PROBLEM TO WORK ON: Transcribe, word for word, every record in the data below.

----- DATA FOR PROCESSING

Estimates, from a fitted model

# ML-estimated band gap [eV]; ML-estimated shear modulus G [GPa]
La2CuB4O10: 3.2, 49.5
Lu3Y0.2Al4.8O12: 6.7, 111
Gd2SiZnO6: 6.0, 71
rhombohedral Sb6GeSe10 (R-3m, no. 166): 0.69, 21.5
Zn0.45Hg0.55Se: 0.73, 19.9
BaYb2Si2.97Ti0.03O10: 4.0, 54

----------

EXERCISE OUTPUT:
Estimates, from a fitted model

# ML-estimated band gap [eV]; ML-estimated shear modulus G [GPa]
La2CuB4O10: 3.2, 49.5
Lu3Y0.2Al4.8O12: 6.7, 111
Gd2SiZnO6: 6.0, 71
rhombohedral Sb6GeSe10 (R-3m, no. 166): 0.69, 21.5
Zn0.45Hg0.55Se: 0.73, 19.9
BaYb2Si2.97Ti0.03O10: 4.0, 54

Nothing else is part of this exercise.